- [WORK TASK]
The first line of the entries through the line bearing "We ran ML-r²SCAN on Li2UZr2Se6": copy these lines exactly and return nothing else.

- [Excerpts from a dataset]
# Output of a DFT surrogate for possibly hypothetical materials

Task: estimate the ML-HSE06 result for CaLaBO4 (011) (Pnma, #62) (from the bulk band edges).
Answer: ionization energy 5.57 eV

Q: What does ML-r2SCAN+U give for the (10-1) surface of SbVO4 (P21/c) (from the bulk band edges)?
A: The ionization energy is 6.38 eV.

Estimates, from a fitted model

Columns: ML-estimated bulk modulus B [GPa]; ML-estimated enthalpy of formation [eV per atom]
Ca4Sr6SiN8 is 71 -1.0
YbZn2Bi2 is 46.0 -0.41
Rh0.6Ir0.4 is 302 -0.01
Ti2BO is 217 -1.9
FePRu [P-62m, No. 189] is 219 -0.49
B0.85C0.15N0.67 is 306 -1.1
Al2Se is 56 -0.50
Tl1.75Mg0.25Mn2O7 is 190 -1.6
Ca2NiIrO6 is 150 -2.0
InHfMoC [P63/mmc, No. 194] is 168 -0.50
Fe4SrRb2Sb14 is 48.5 -0.24
FeYbGe3 [I4mm, No. 107] is 89 -0.43
TaSbS2O8 [P42/mnm, No. 136] is 32.9 -1.8
Bi0.9Ge0.1 is 35.9 0.01
Nb5Na3H24O26 is 35.0 -1.7
Cd9Zn4Se13 is 56 -0.76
| compound | space group | theory | predicted electronic band gap [eV] |
|---|---|---|---|
| KScSnO4 | No. 6 | ML-G0W0 with spin-orbit coupling | 5.37 |
| Ac39H31NO4S | P1 | ML-hybrid DFT (HSE06) | 0.00 |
# A fitted model's guesses for possibly hypothetical materials

When Zn$_{2}$ZrVO$_{6}$ (Imm2) is calculated with ML-r²SCAN+U, the largest spin moment within a sphere is 0.76 μB.
We ran ML-r²SCAN+rVV10 on monoclinic Ga3Sr2UTe6 (C2/m) and found that its largest spin moment within a sphere is 2.36 μB.
When Ti3TaMn (Fdd2) is calculated with ML-r²SCAN, the largest spin moment within a sphere is 1.15 μB.
When HfZr$_{3}$V$_{3}$FeSi$_{4}$ (P$\bar{3}$m1) is calculated with ML-r²SCAN, the largest spin moment within a sphere is 2.01 μB.
We ran ML-r²SCAN on La$_{2}$Fe$_{2}$As (Cmmm) and found that its largest spin moment within a sphere is 2.66 μB.
We ran ML-r²SCAN+rVV10 on RbGdMgTe$_{3}$ (I4/mmm) and found that its largest spin moment within a sphere is 7.07 μB.
When Ti$_{4}$Cu$_{2}$Mn (C2/m) is calculated with ML-r²SCAN, the largest spin moment within a sphere is 1.81 μB.
We ran ML-r²SCAN on Li2UZr2Se6 (C2/m) and found that its largest spin moment within a sphere is 2.20 μB.
When CrSiGeO6 (P42nm) is calculated with ML-r²SCAN+U, the largest spin moment within a sphere is 1.79 μB.
We ran ML-r²SCAN on Zr$_{4}$Co$_{2}$In$_{3}$Ga$_{2}$ (P2/m) and found that its largest spin moment within a sphere is 1.03 μB.
We ran ML-r²SCAN on UMn$_{3}$Ag$_{12}$ (P4/mmm) and found that its largest spin moment within a sphere is 4.33 μB.
When V$_{4}$P$_{3}$ (C2/m) is calculated with ML-r²SCAN, the largest spin moment within a sphere is 1.17 μB.
We ran ML-r²SCAN+U+rVV10 on NiBr2 (P-3m1) and found that its largest spin moment within a sphere is 1.66 μB.
We ran ML-r²SCAN on V$_{4}$Cr$_{2}$Fe$_{3}$ (P$\bar{3}$m1) and found that its largest spin moment within a sphere is 2.51 μB.
We ran ML-r²SCAN on Ac$_{4}$ScMn$_{3}$S$_{4}$O$_{7}$ (Cmc2$_{1}$) and found that its largest spin moment within a sphere is 3.97 μB.
We ran ML-r²SCAN+U on Ni$_{2}$GeUO$_{6}$ (P2$_{1}$/c) and found that its largest spin moment within a sphere is 1.64 μB.
We ran ML-r²SCAN on Mg$_{2}$NiIn$_{3}$ (P4/mmm) and found that its largest spin moment within a sphere is 0.46 μB.
We ran ML-r²SCAN+rVV10 on BaCu$_{2}$Ge$_{2}$Au$_{2}$Se$_{6}$S$_{3}$ (P$\bar{1}$) and found that its largest spin moment within a sphere is 0.49 μB.
When MoTi$_{2}$F$_{6}$ (P$\bar{1}$) is calculated with ML-r²SCAN+U+rVV10, the largest spin moment within a sphere is 1.57 μB.
We ran ML-r²SCAN on La$_{6}$Ga$_{3}$CuRu$_{3}$ (P4/mmm) and found that its largest spin moment within a sphere is 0.24 μB.
We ran ML-r²SCAN+U on Cr$_{2}$As$_{2}$O$_{7}$ (C2/m) and found that its largest spin moment within a sphere is 3.06 μB.
When Y$_{2}$Cu$_{3}$Si (Pmn2$_{1}$) is calculated with ML-r²SCAN, the largest spin moment within a sphere is 0.14 μB.
When SrIrO$_{3}$ (R$\bar{3}$) is calculated with ML-r²SCAN, the largest spin moment within a sphere is 0.44 μB.
When Ca$_{15}$PuSc$_{6}$W$_{3}$O$_{27}$ (C2/m) is calculated with ML-r²SCAN+U, the largest spin moment within a sphere is 4.10 μB.
When BaMo$_{2}$O$_{4}$ (Fd$\bar{3}$m) is calculated with ML-r²SCAN+U, the largest spin moment within a sphere is 1.77 μB.
When MnCu$_{2}$SnC (C2/m) is calculated with ML-r²SCAN, the largest spin moment within a sphere is 2.94 μB.
When Si$_{2}$RhIr (Pmm2) is calculated with ML-r²SCAN, the largest spin moment within a sphere is 0.27 μB.
We ran ML-r²SCAN+U on Fe$_{3}$Sn(PO$_{4}$)$_{6}$ (P2$_{1}$/c) and found that its largest spin moment within a sphere is 4.07 μB.
When Cu$_{8}$HgMn$_{7}$O$_{16}$ (P$\bar{1}$) is calculated with ML-r²SCAN+U, the largest spin moment within a sphere is 3.64 μB.
We ran ML-r²SCAN on LaMgGa2NiPd (P-62m) and found that its largest spin moment within a sphere is 0.33 μB.
When orthorhombic Ag2Ba8CeRh6Se4 (Ima2, orthorhombic) is calculated with ML-r²SCAN, the largest spin moment within a sphere is 0.83 μB.
When Ba$_{2}$Eu$_{7}$Cr$_{7}$B$_{4}$Pt$_{12}$ (P$\bar{4}$3m) is calculated with ML-r²SCAN, the largest spin moment within a sphere is 6.54 μB.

# Approximate values from a learned model (not simulated directly)

When Na2BeBr4 (Cmmm) is calculated with ML-r2SCAN+rVV10, the hole effective mass mp* is 2.55 m_0. We ran ML-r2SCAN on NaTlSiF6 (P312) and found that its predicted electronic band gap is 5.82 eV. When P63mc BeO(10-10) on P-421m BaSe3(100) is calculated with ML-r2SCAN+rVV10 with HSE06 band edges, the valence band offset ΔEv (positive if lower in BaSe3) is -2.90 eV. When ML MoSe2 in contact with Zn(10-10) is calculated with ML-r2SCAN+rVV10 with HSE06 band edges (remark: this method failed a lab check), the ΦBn is 0.71 eV. We ran ML-HSE06 on Ga3N3H3F3 (R-3c) and found that its predicted electronic band gap is 4.32 eV. When a neutral holmium vacancy in YHoO4 (P2/c) (Ho-rich growth conditions) is calculated with ML-r2SCAN, the ΔEf is 14.27 eV. We ran ML-r2SCAN+rVV10 on Bi(0001) on Sr-ended SrZrO3(101) (orthorhombic perovskite structure) (remark: this method failed a lab check) and found that its work of separation is 0.37 J m-2. When molybdenum dinitride (P63/mmc) is calculated with ML-r2SCAN, the electronic part of the relative permittivity (εel) is 16.4. When HgPtF6 (P-1) is calculated with ML-r2SCAN and HSE06, the static εr is 6.53. We ran ML-r2SCAN on CaPd3O6 (Cmmm) and found that its predicted electronic band gap is 0.06 eV. We ran ML-r2SCAN on Y2CaNi3Ge4 (P-4m2) and found that its K0 is 102 GPa. We ran ML-r2SCAN on Na2FeAlSe4 (I-42m) (T/K = 300) and found that its kL (no isotope scattering) is 0.97 W/(m K).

# Values estimated by a neural network (not calculations)

Na6Ti2O7 (P2/c) was studied in ML-DFT (r2SCAN), where its electronic permittivity by r2SCAN equals 2.8.
Within ML-DFT (r2SCAN), cubic Ba2ZnSO6 (Fm-3m, #225) is found to have an electronic permittivity by r2SCAN of 4.1.
Within ML-r2SCAN and r2SCAN+rVV10, tetragonal Ag2MgGeS4 (I-4, #82) is found to have an electronic permittivity of 5.7.
monoclinic Sr2ZnSi2O7 (P21/c, #14) was studied in ML-DFT (r2SCAN), where its electronic permittivity equals 2.9.
monoclinic La2AlCrO6 (P21/c, #14) was studied in ML-DFT (r2SCAN), where its electronic permittivity equals 4.9.
Within ML-hybrid DFT (HSE06), monoclinic Nd2GaFeO6 (P21/c, #14) is found to have an electronic permittivity of 4.7.
monoclinic Ca6Al2ZnSiO12 (Cc, #9) was studied in ML-hybrid DFT (HSE06), where its electronic permittivity equals 3.0.
Within ML-hybrid DFT (HSE06), Rb2CeSnS4 (P2/m) is found to have an electronic permittivity of 6.3.
Within ML-hybrid DFT (HSE06), KNaCa2As2 (P-1) is found to have an electronic permittivity of 5.7.
Within ML-DFT (r2SCAN), hexagonal SrLaMnAlO6 (P63/mmc, #194) is found to have an electronic permittivity by r2SCAN of 5.1.
Within ML-hybrid DFT (HSE06), monoclinic Ba3V3HCl2O9 (C2/c, #15) is found to have an electronic permittivity of 3.4.
Within ML-DFT (r2SCAN), rhombohedral CdIn4Sb4Se (R3m, #160) is found to have an electronic permittivity by r2SCAN of 14.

- [RESPONSE]
# Output of a DFT surrogate for possibly hypothetical materials

Task: estimate the ML-HSE06 result for CaLaBO4 (011) (Pnma, #62) (from the bulk band edges).
Answer: ionization energy 5.57 eV

Q: What does ML-r2SCAN+U give for the (10-1) surface of SbVO4 (P21/c) (from the bulk band edges)?
A: The ionization energy is 6.38 eV.

Estimates, from a fitted model

Columns: ML-estimated bulk modulus B [GPa]; ML-estimated enthalpy of formation [eV per atom]
Ca4Sr6SiN8 is 71 -1.0
YbZn2Bi2 is 46.0 -0.41
Rh0.6Ir0.4 is 302 -0.01
Ti2BO is 217 -1.9
FePRu [P-62m, No. 189] is 219 -0.49
B0.85C0.15N0.67 is 306 -1.1
Al2Se is 56 -0.50
Tl1.75Mg0.25Mn2O7 is 190 -1.6
Ca2NiIrO6 is 150 -2.0
InHfMoC [P63/mmc, No. 194] is 168 -0.50
Fe4SrRb2Sb14 is 48.5 -0.24
FeYbGe3 [I4mm, No. 107] is 89 -0.43
TaSbS2O8 [P42/mnm, No. 136] is 32.9 -1.8
Bi0.9Ge0.1 is 35.9 0.01
Nb5Na3H24O26 is 35.0 -1.7
Cd9Zn4Se13 is 56 -0.76
| compound | space group | theory | predicted electronic band gap [eV] |
|---|---|---|---|
| KScSnO4 | No. 6 | ML-G0W0 with spin-orbit coupling | 5.37 |
| Ac39H31NO4S | P1 | ML-hybrid DFT (HSE06) | 0.00 |
# A fitted model's guesses for possibly hypothetical materials

When Zn$_{2}$ZrVO$_{6}$ (Imm2) is calculated with ML-r²SCAN+U, the largest spin moment within a sphere is 0.76 μB.
We ran ML-r²SCAN+rVV10 on monoclinic Ga3Sr2UTe6 (C2/m) and found that its largest spin moment within a sphere is 2.36 μB.
When Ti3TaMn (Fdd2) is calculated with ML-r²SCAN, the largest spin moment within a sphere is 1.15 μB.
When HfZr$_{3}$V$_{3}$FeSi$_{4}$ (P$\bar{3}$m1) is calculated with ML-r²SCAN, the largest spin moment within a sphere is 2.01 μB.
We ran ML-r²SCAN on La$_{2}$Fe$_{2}$As (Cmmm) and found that its largest spin moment within a sphere is 2.66 μB.
We ran ML-r²SCAN+rVV10 on RbGdMgTe$_{3}$ (I4/mmm) and found that its largest spin moment within a sphere is 7.07 μB.
When Ti$_{4}$Cu$_{2}$Mn (C2/m) is calculated with ML-r²SCAN, the largest spin moment within a sphere is 1.81 μB.
We ran ML-r²SCAN on Li2UZr2Se6 (C2/m) and found that its largest spin moment within a sphere is 2.20 μB.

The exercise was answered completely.